### Problem to work on
All that is wanted is a word-for-word copy of the data from its first line to the line containing "79.268 | 131 | 2.67 | 0.68 |", both included.

### Exercise material
| Ti | 1 | 2.877 | 16.554 | 41.254 | 78.808 | 95 | 1.96 | 0.50 |
| Ti | 2 | 2.780 | 19.006 | 42.014 | 79.198 | 125 | 2.56 | 0.65 |
| Ti | 1 | 2.891 | 17.348 | 41.506 | 78.938 | 105 | 2.16 | 0.55 |
| Ti | 2 | 2.784 | 19.310 | 42.149 | 79.268 | 131 | 2.67 | 0.68 |
| Ti | 1 | 2.770 | 19.311 | 42.157 | 79.273 | 131 | 2.67 | 0.68 |
| Ti | 2 | 2.811 | 17.697 | 41.681 | 79.029 | 112 | 2.30 | 0.58 |
| Ti | 1 | 2.857 | 16.372 | 41.223 | 78.793 | 94 | 1.94 | 0.49 |
| Ti | 2 | 2.920 | 15.512 | 40.908 | 78.631 | 82 | 1.69 | 0.43 |
| Ti | 2 | 2.782 | 19.050 | 42.043 | 79.213 | 126 | 2.58 | 0.66 |
| Ti | 2 | 2.775 | 18.985 | 42.008 | 79.195 | 125 | 2.56 | 0.65 |
| Ti | 1 | 2.780 | 19.726 | 42.333 | 79.364 | 138 | 2.81 | 0.72 |
| Ti | 2 | 2.801 | 16.590 | 41.304 | 78.834 | 97 | 2.00 | 0.51 |
| Ti | 1 | 2.877 | 16.534 | 41.249 | 78.806 | 95 | 1.96 | 0.49 |
| Ti | 1 | 2.891 | 17.348 | 41.506 | 78.938 | 105 | 2.16 | 0.55 |
| Ti | 1 | 2.770 | 19.297 | 42.153 | 79.270 | 131 | 2.67 | 0.68 |
| Ti | 1 | 2.874 | 16.515 | 41.260 | 78.812 | 96 | 1.96 | 0.50 |
| Ti | 1 | 2.784 | 19.680 | 42.324 | 79.359 | 138 | 2.81 | 0.71 |
| Zn | 1 | 2.780 | 13.703 | 40.535 | 78.443 | 92 | 1.02 | 0.26 |
| Zn | 2 | 2.770 | 13.753 | 40.554 | 78.453 | 93 | 1.04 | 0.26 |
| Zn | 1 | 2.775 | 13.728 | 40.542 | 78.447 | 93 | 1.03 | 0.26 |
| Zn | 1 | 3.445 | 7.177 | 39.240 | 77.787 | 24 | 0.27 | 0.07 |
| Zn | 1 | 2.780 | 13.703 | 40.535 | 78.443 | 92 | 1.02 | 0.26 |
| Zn | 1 | 2.775 | 13.728 | 40.542 | 78.447 | 93 | 1.03 | 0.26 |
| Zn | 1 | 2.801 | 10.344 | 39.775 | 78.057 | 52 | 0.58 | 0.15 |
| Ba | 1 | 3.601 | 5.949 | 39.089 | 77.712 | 34 | 0.09 | 0.02 |
| Ba | 1 | 3.352 | 7.127 | 39.247 | 77.791 | 51 | 0.13 | 0.03 |

### Limits

The motion is harmonic, so the peaks are symmetric. These values have no error bar of their own. No G(r) is given for neutrons, since the mean scattering length that divides it is near zero or isn't tabulated.

A mass's error bar is its largest change when a tenth of the k-points is left out of the fit. That covers the sampling alone, and not the functional or the model. Spin–orbit coupling is left out of S4, though heavy elements make up much of a band edge in the run that relaxed the cell, so that side's mass is uncertain. No Boltzmann mobility is given for holes. The holes' conductivity mass is over 3 electron masses, so they would go only about an atomic spacing between collisions, and band transport doesn't describe them. No Boltzmann mobility is given for electrons. The electrons' conductivity mass is over 3 electron masses, so they would go only about an atomic spacing between collisions, and band transport doesn't describe them. Whether the crystal can be doped is a question for its defects.

## Thermoelectric transport in Nb5Ag3Cl28 (S4)

The bands are VASP's, in r²SCAN, with a Hubbard U where the polymorph has one.

The values are those of state S4, which stands for the polymorph. The bands, and any rates of scattering, are those of the calculation of the carriers.

### From the bands alone

The Seebeck coefficient S is the mean entropy that a carrier takes with it, over its charge. It depends on how the time between collisions changes with energy, and not on its size, so with few carriers, all of one kind, the bands nearly settle it. Rigid bands are filled to each doping. Two simple models show how much it hangs on the scattering: one time for all carriers, and a rate in proportion to the density of states, as sound waves give. σ/τ is the conductivity for each second of that one time. A mean S is tr(σS)/tr σ, in which each direction counts by its conductivity, so off-diagonal terms can put it outside the three entries shown. The second model's rate can turn the sign of S, which is that model's doing and no prediction. Where heat excites about as many carriers as the doping gives, electrons and holes cancel in S, which then hangs on the gap and on the ratio of their times.

The Seebeck coefficient of Nb5Ag3Cl28 (S4) from its bands alone, for grains side by side. Solid lines give every carrier the same time between collisions, and dotted ones a rate of scattering in proportion to the density of states. Where the carriers are too heavy for bands, the values are only formal.

With holes, which are too heavy for band transport, so that these are formal values, BoltzTraP2's sums give the following, with S in μV/K:

| T (K) | Net doping per cm³ | Fermi level into the band (eV) | S xx | S yy | S zz | Mean S | Mean S in the second model | σ/τ (S/(m s)) |
| --- | --- | --- | --- | --- | --- | --- | --- | --- |
| 300 | 10¹⁷ | −0.233 | +889 | +889 | +904 | +888 | +877 | 1.12×10¹⁴ |
| 300 | 3×10¹⁷ | −0.204 | +795 | +794 | +809 | +793 | +782 | 3.35×10¹⁴ |
| 300 | 10¹⁸ | −0.173 | +691 | +691 | +706 | +689 | +679 | 1.12×10¹⁵ |
| 300 | 3×10¹⁸ | −0.145 | +596 | +596 | +611 | +595 | +584 | 3.34×10¹⁵ |
| 300 | 10¹⁹ | −0.114 | +492 | +492 | +507 | +491 | +480 | 1.11×10¹⁶ |
| 300 | 3×10¹⁹ | −0.085 | +397 | +398 | +413 | +396 | +386 | 3.30×10¹⁶ |
| 300 | 10²⁰ | −0.053 | +293 | +294 | +309 | +292 | +285 | 1.07×10¹⁷ |
| 300 | 3×10²⁰ | −0.022 | +197 | +199 | +214 | +196 | +196 | 2.94×10¹⁷ |
| 300 | 10²¹ | +0.018 | +90 | +96 | +110 | +91 | +119 | 7.22×10¹⁷ |
| 600 | 10¹⁷ | −0.505 | +952 | +928 | +958 | +946 | +983 | 6.05×10¹³ |
| 600 | 3×10¹⁷ | −0.449 | +858 | +834 | +864 | +851 | +888 | 1.81×10¹⁴ |
| 600 | 10¹⁸ | −0.386 | +754 | +730 | +760 | +748 | +784 | 6.04×10¹⁴ |
| 600 | 3×10¹⁸ | −0.330 | +659 | +635 | +665 | +653 | +690 | 1.81×10¹⁵ |
| 600 | 10¹⁹ | −0.267 | +556 | +531 | +561 | +549 | +586 | 6.03×10¹⁵ |
| 600 | 3×10¹⁹ | −0.210 | +461 | +437 | +467 | +455 | +492 | 1.80×10¹⁶ |
| 600 | 10²⁰ | −0.147 | +357 | +332 | +363 | +351 | +389 | 5.91×10¹⁶ |
| 600 | 3×10²⁰ | −0.087 | +263 | +236 | +268 | +256 | +297 | 1.70×10¹⁷ |
| 600 | 10²¹ | −0.015 | +163 | +126 | +166 | +154 | +202 | 4.90×10¹⁷ |
| 900 | 10¹⁷ | −0.764 | +312 | +476 | −168 | +319 | +363 | 8.70×10¹³ |
| 900 | 3×10¹⁷ | −0.698 | +723 | +747 | +543 | +721 | +757 | 1.52×10¹⁴ |
| 900 | 10¹⁸ | −0.608 | +764 | +735 | +774 | +758 | +790 | 4.52×10¹⁴ |
| 900 | 3×10¹⁸ | −0.523 | +685 | +650 | +719 | +678 | +709 | 1.34×10¹⁵ |
| 900 | 10¹⁹ | −0.430 | +583 | +547 | +620 | +576 | +607 | 4.46×10¹⁵ |
| 900 | 3×10¹⁹ | −0.344 | +488 | +453 | +526 | +482 | +513 | 1.34×10¹⁶ |
| 900 | 10²⁰ | −0.250 | +384 | +348 | +423 | +378 | +409 | 4.41×10¹⁶ |
| 900 | 3×10²⁰ | −0.162 | +290 | +252 | +330 | +283 | +314 | 1.29×10¹⁷ |
| 900 | 10²¹ | −0.057 | +185 | +141 | +233 | +178 | +208 | 3.90×10¹⁷ |

With four different tenths of the k-points left out of the fit, the mean S at 300 K and 10¹⁹ holes per cm³ is +490.2, +490.1, +491.0 and +491.8.

With electrons, which are too heavy for band transport, so that these are formal values, BoltzTraP2's sums give the following, with S in μV/K:

| T (K) | Net doping per cm³ | Fermi level into the band (eV) | S xx | S yy | S zz | Mean S | Mean S in the second model | σ/τ (S/(m s)) |
| --- | --- | --- | --- | --- | --- | --- | --- | --- |
| 300 | 10¹⁷ | −0.243 | −992 | −885 | −943 | −964 | −996 | 1.27×10¹⁴ |
| 300 | 3×10¹⁷ | −0.215 | −898 | −790 | −849 | −869 | −901 | 3.81×10¹⁴ |
| 300 | 10¹⁸ | −0.184 | −794 | −686 | −745 | −765 | −797 | 1.27×10¹⁵ |
| 300 | 3×10¹⁸ | −0.155 | −699 | −591 | −650 | −670 | −703 | 3.81×10¹⁵ |
| 300 | 10¹⁹ | −0.124 | −595 | −488 | −547 | −567 | −599 | 1.27×10¹⁶ |
| 300 | 3×10¹⁹ | −0.096 | −500 | −392 | −452 | −472 | −504 | 3.80×10¹⁶ |
| 300 | 10²⁰ | −0.064 | −396 | −287 | −349 | −368 | −400 | 1.26×10¹⁷ |
| 300 | 3×10²⁰ | −0.033 | −299 | −188 | −257 | −273 | −304 | 3.74×10¹⁷ |
| 300 | 10²¹ | +0.006 | −186 | −69 | −172 | −166 | −190 | 1.21×10¹⁸ |
| 600 | 10¹⁷ | −0.518 | −985 | −939 | −1077 | −983 | −986 | 1.03×10¹⁴ |
| 600 | 3×10¹⁷ | −0.462 | −890 | −845 | −982 | −888 | −891 | 3.08×10¹⁴ |
| 600 | 10¹⁸ | −0.399 | −786 | −741 | −878 | −785 | −788 | 1.03×10¹⁵ |
| 600 | 3×10¹⁸ | −0.343 | −692 | −646 | −783 | −690 | −693 | 3.08×10¹⁵ |
| 600 | 10¹⁹ | −0.280 | −588 | −543 | −680 | −586 | −589 | 1.03×10¹⁶ |
| 600 | 3×10¹⁹ | −0.223 | −493 | −448 | −585 | −491 | −494 | 3.07×10¹⁶ |
| 600 | 10²⁰ | −0.160 | −388 | −344 | −482 | −387 | −390 | 1.02×10¹⁷ |
| 600 | 3×10²⁰ | −0.101 | −291 | −250 | −389 | −291 | −292 | 3.03×10¹⁷ |
| 600 | 10²¹ | −0.029 | −178 | −149 | −291 | −181 | −178 | 9.62×10¹⁷ |
| 900 | 10¹⁷ | −0.785 | −709 | −588 | −948 | −710 | −688 | 1.20×10¹⁴ |
| 900 | 3×10¹⁷ | −0.719 | −839 | −811 | −970 | −846 | −835 | 2.50×10¹⁴ |
| 900 | 10¹⁸ | −0.629 | −786 | −785 | −891 | −795 | −786 | 7.80×10¹⁴ |
| 900 | 3×10¹⁸ | −0.544 | −697 | −698 | −799 | −705 | −697 | 2.32×10¹⁵ |
| 900 | 10¹⁹ | −0.451 | −593 | −596 | −695 | −602 | −594 | 7.74×10¹⁵ |
| 900 | 3×10¹⁹ | −0.365 | −499 | −501 | −601 | −507 | −499 | 2.32×10¹⁶ |
| 900 | 10²⁰ | −0.271 | −394 | −398 | −497 | −403 | −395 | 7.68×10¹⁶ |
| 900 | 3×10²⁰ | −0.183 | −298 | −304 | −402 | −307 | −298 | 2.27×10¹⁷ |
| 900 | 10²¹ | −0.081 | −188 | −206 | −295 | −200 | −188 | 7.12×10¹⁷ |

With four different tenths of the k-points left out of the fit, the mean S at 300 K and 10¹⁹ electrons per cm³ is −566.3, −566.0, −566.0 and −566.6.

### Limits

The error bar on a Seebeck coefficient from the bands alone is its largest change when a tenth of the k-points is left out of the fit. That covers the sampling alone, and not the functional or the model. Spin–orbit coupling is left out of S4, though heavy elements make up much of a band edge in the run that relaxed the cell, so that side's mass is uncertain. No power factor is given for holes. The holes' conductivity mass is over 3 electron masses, so they would go only about an atomic spacing between collisions, and band transport doesn't describe them. No power factor is given for electrons. The electrons' conductivity mass is over 3 electron masses, so they would go only about an atomic spacing between collisions, and band transport doesn't describe them. The holes are so heavy that they may hop, and the Seebeck coefficient of a band then doesn't apply. The electrons are so heavy that they may hop, and the Seebeck coefficient of a band then doesn't apply. The bands are taken as rigid, and as they are at 0 K. Whether the crystal can be doped so far, or survives these temperatures, isn't decided here.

### Answer to this exercise
| Ti | 1 | 2.877 | 16.554 | 41.254 | 78.808 | 95 | 1.96 | 0.50 |
| Ti | 2 | 2.780 | 19.006 | 42.014 | 79.198 | 125 | 2.56 | 0.65 |
| Ti | 1 | 2.891 | 17.348 | 41.506 | 78.938 | 105 | 2.16 | 0.55 |
| Ti | 2 | 2.784 | 19.310 | 42.149 | 79.268 | 131 | 2.67 | 0.68 |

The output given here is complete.